_Exercise brief_
Could you return, exactly as written, only the lines from the one holding "Simulation summary" through the final line of the records below?

[Saved data entries]
::::

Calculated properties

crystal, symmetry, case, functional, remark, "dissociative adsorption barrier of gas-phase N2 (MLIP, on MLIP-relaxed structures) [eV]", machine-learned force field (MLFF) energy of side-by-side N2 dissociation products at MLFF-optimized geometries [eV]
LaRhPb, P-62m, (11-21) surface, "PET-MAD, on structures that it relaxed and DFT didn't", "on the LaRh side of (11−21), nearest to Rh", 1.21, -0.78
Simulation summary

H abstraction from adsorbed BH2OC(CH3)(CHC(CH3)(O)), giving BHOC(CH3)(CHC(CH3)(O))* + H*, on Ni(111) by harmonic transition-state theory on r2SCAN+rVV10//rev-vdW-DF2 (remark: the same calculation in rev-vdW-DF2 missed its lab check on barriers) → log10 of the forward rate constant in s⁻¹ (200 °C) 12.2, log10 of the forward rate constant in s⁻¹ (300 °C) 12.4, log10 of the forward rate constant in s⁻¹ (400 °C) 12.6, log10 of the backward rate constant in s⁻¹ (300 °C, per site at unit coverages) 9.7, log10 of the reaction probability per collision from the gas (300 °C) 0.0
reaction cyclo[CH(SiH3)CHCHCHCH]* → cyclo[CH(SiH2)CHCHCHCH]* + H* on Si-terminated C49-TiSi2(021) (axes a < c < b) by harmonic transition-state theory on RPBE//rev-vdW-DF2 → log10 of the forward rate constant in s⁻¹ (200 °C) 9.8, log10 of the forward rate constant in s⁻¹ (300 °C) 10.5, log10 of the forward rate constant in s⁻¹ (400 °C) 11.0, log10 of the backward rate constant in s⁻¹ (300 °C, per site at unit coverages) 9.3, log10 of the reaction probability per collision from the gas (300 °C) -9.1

::::

_Answer to the exercise_
Simulation summary

H abstraction from adsorbed BH2OC(CH3)(CHC(CH3)(O)), giving BHOC(CH3)(CHC(CH3)(O))* + H*, on Ni(111) by harmonic transition-state theory on r2SCAN+rVV10//rev-vdW-DF2 (remark: the same calculation in rev-vdW-DF2 missed its lab check on barriers) → log10 of the forward rate constant in s⁻¹ (200 °C) 12.2, log10 of the forward rate constant in s⁻¹ (300 °C) 12.4, log10 of the forward rate constant in s⁻¹ (400 °C) 12.6, log10 of the backward rate constant in s⁻¹ (300 °C, per site at unit coverages) 9.7, log10 of the reaction probability per collision from the gas (300 °C) 0.0
reaction cyclo[CH(SiH3)CHCHCHCH]* → cyclo[CH(SiH2)CHCHCHCH]* + H* on Si-terminated C49-TiSi2(021) (axes a < c < b) by harmonic transition-state theory on RPBE//rev-vdW-DF2 → log10 of the forward rate constant in s⁻¹ (200 °C) 9.8, log10 of the forward rate constant in s⁻¹ (300 °C) 10.5, log10 of the forward rate constant in s⁻¹ (400 °C) 11.0, log10 of the backward rate constant in s⁻¹ (300 °C, per site at unit coverages) 9.3, log10 of the reaction probability per collision from the gas (300 °C) -9.1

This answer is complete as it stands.